**Work task**
Figure out the number of lines in the entries that hold the string "dimensional", then give that number and nothing else.
========================================
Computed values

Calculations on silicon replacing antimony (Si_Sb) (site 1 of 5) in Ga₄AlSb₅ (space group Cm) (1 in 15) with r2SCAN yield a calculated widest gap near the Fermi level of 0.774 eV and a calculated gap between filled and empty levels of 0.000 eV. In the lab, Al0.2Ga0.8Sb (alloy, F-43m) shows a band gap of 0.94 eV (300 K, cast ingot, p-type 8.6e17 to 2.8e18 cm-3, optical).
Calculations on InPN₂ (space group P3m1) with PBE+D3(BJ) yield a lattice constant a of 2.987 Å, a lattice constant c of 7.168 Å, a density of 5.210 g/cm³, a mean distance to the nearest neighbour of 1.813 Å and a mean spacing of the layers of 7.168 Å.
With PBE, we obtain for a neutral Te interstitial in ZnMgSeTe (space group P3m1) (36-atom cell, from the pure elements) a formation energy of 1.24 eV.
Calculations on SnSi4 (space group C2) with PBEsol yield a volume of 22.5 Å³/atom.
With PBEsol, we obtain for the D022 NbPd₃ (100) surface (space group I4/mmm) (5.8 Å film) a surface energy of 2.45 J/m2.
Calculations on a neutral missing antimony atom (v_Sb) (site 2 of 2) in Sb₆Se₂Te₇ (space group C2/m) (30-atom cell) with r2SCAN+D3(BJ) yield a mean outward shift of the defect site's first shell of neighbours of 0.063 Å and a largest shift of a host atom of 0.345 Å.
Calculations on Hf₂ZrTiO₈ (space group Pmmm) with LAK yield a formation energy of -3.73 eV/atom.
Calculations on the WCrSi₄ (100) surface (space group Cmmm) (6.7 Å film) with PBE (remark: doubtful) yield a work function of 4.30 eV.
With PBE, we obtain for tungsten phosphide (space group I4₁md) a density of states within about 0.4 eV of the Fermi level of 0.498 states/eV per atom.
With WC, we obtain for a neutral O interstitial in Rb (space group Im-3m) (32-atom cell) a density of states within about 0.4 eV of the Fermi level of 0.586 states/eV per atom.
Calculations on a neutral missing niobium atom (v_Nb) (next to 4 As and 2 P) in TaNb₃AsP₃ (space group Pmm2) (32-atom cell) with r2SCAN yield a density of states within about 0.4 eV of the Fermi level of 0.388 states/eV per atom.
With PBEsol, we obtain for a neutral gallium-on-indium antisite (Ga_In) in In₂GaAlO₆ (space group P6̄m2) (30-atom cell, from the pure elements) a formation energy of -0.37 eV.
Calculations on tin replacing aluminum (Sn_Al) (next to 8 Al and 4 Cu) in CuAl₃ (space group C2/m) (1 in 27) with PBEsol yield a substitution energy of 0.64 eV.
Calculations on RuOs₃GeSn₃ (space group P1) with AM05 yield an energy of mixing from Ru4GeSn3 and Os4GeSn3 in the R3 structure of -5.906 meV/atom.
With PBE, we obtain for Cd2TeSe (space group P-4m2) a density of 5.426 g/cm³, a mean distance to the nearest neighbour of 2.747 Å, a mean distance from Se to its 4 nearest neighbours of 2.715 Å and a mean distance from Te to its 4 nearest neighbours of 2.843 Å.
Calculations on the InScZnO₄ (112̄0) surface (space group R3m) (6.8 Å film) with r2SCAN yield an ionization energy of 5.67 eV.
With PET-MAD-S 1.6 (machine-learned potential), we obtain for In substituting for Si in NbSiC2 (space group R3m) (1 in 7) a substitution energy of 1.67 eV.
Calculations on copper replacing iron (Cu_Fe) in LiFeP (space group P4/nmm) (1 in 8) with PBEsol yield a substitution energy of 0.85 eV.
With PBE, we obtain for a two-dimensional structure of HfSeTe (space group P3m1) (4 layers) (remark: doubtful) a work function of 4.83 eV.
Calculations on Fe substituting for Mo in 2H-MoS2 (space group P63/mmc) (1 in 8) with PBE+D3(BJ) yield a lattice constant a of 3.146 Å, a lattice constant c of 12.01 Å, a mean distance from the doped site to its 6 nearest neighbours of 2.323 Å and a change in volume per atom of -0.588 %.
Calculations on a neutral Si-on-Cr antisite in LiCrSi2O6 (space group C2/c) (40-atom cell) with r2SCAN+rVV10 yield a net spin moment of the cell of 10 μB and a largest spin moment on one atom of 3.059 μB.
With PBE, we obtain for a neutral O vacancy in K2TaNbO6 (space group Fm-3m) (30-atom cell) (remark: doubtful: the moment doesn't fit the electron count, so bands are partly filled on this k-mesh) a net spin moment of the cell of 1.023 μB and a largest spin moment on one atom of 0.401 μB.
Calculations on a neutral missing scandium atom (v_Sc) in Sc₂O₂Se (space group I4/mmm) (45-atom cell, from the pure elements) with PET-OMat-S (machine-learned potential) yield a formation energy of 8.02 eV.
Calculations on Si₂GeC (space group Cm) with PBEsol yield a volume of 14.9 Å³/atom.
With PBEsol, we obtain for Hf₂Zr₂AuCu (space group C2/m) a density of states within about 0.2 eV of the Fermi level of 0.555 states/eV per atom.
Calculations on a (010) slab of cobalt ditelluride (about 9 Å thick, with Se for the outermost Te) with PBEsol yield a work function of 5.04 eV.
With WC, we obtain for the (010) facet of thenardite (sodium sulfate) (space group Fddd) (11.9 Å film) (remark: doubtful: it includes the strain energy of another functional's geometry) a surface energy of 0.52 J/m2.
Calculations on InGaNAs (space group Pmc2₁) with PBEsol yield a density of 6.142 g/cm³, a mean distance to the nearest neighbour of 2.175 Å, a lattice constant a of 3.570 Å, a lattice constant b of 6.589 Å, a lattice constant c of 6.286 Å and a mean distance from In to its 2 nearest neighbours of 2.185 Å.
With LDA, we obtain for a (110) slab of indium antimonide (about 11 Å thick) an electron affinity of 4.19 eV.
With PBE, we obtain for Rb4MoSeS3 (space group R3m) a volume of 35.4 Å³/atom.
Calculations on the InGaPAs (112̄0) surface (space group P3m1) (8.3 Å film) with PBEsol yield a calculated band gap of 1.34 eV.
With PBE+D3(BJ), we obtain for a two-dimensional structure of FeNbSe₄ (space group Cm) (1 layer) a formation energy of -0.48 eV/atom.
========================================
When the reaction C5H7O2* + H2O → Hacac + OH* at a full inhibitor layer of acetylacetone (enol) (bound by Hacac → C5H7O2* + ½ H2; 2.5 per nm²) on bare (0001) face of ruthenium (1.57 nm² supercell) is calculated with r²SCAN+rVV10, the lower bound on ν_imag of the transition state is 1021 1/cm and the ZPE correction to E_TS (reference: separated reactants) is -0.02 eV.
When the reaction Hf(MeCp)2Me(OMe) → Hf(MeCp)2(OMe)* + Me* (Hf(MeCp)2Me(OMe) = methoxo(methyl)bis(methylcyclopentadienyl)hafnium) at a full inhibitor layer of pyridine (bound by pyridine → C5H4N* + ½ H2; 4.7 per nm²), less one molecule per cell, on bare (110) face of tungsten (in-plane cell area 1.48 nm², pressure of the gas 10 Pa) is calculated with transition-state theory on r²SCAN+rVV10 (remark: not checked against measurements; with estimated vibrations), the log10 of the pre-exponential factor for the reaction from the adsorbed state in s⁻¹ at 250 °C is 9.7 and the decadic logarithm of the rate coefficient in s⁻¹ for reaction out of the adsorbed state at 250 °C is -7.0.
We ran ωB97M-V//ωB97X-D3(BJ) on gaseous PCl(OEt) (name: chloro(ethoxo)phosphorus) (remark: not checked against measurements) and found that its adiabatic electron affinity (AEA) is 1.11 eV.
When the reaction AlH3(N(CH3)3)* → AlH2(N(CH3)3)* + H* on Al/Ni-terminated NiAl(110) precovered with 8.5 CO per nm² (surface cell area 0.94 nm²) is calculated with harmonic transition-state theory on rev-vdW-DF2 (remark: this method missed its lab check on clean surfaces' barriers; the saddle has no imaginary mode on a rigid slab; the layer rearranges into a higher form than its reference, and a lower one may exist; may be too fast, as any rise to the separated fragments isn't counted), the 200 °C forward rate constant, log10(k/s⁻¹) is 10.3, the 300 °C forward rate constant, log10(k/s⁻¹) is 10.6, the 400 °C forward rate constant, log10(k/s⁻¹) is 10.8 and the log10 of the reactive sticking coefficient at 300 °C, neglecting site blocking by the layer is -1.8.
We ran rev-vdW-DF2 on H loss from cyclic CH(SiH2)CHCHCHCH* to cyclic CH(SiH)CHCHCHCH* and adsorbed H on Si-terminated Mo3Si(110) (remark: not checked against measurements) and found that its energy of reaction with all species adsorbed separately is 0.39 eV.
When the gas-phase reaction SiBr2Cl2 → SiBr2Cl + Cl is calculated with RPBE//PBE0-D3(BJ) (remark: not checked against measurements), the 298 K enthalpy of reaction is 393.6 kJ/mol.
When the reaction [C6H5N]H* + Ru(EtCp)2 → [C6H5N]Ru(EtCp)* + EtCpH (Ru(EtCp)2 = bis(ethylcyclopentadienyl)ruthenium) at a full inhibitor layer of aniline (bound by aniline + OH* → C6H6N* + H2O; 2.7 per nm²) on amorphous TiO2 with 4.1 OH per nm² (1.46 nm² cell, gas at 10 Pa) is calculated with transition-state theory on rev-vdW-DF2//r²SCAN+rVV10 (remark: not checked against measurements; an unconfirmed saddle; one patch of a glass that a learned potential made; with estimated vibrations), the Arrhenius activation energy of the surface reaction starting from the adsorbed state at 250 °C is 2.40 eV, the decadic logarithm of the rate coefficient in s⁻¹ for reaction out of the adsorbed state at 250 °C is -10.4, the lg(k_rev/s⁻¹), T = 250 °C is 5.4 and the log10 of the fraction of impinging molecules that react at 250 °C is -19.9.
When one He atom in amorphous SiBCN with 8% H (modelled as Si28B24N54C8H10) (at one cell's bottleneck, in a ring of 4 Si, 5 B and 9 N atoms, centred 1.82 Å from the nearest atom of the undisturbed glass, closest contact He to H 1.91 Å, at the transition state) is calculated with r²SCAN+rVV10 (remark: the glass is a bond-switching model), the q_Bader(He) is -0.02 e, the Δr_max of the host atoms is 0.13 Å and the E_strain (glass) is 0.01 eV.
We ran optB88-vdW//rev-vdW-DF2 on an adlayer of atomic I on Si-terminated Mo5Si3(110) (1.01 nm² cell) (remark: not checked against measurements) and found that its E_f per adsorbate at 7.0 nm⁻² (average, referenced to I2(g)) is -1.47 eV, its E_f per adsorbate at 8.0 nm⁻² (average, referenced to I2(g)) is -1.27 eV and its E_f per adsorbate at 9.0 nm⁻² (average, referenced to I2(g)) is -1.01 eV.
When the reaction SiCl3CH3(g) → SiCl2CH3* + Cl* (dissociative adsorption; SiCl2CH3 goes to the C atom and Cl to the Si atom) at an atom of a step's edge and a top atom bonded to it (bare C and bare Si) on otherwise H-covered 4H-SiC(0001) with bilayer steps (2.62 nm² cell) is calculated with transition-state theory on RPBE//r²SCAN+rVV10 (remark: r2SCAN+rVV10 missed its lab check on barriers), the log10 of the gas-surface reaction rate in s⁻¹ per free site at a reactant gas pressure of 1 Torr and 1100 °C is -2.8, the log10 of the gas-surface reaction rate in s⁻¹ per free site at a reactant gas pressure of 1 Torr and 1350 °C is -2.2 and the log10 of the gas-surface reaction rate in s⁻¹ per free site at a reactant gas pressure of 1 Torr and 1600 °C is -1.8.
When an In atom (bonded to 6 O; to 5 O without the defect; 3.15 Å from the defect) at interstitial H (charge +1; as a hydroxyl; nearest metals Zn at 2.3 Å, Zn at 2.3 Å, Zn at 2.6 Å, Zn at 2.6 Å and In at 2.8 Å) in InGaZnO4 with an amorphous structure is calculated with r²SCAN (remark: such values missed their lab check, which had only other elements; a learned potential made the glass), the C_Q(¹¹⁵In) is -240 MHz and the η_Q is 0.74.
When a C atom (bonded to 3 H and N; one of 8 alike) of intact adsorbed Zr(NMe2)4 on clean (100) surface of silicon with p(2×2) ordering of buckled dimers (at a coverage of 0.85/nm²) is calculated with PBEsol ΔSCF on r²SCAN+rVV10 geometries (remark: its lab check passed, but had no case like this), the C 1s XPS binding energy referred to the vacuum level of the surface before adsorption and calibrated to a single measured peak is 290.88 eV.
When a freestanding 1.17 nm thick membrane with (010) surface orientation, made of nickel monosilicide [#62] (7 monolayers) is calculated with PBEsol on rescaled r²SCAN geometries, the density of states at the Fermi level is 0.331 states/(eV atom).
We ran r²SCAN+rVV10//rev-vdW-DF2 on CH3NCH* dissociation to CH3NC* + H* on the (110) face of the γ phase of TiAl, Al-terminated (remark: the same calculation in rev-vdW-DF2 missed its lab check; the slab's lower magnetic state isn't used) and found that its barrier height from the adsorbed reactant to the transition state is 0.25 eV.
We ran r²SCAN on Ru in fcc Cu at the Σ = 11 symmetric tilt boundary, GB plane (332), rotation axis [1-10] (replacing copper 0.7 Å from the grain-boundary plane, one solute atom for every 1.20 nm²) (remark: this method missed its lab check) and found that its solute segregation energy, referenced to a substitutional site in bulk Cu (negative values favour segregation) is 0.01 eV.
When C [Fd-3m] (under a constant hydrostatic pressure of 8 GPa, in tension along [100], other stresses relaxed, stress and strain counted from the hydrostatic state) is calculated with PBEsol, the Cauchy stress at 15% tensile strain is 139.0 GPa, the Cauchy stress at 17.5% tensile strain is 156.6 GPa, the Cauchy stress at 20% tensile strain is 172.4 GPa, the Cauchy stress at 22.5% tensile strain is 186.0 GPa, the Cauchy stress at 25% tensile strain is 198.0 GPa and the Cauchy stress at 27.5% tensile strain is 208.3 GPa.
========================================
**Task output**
2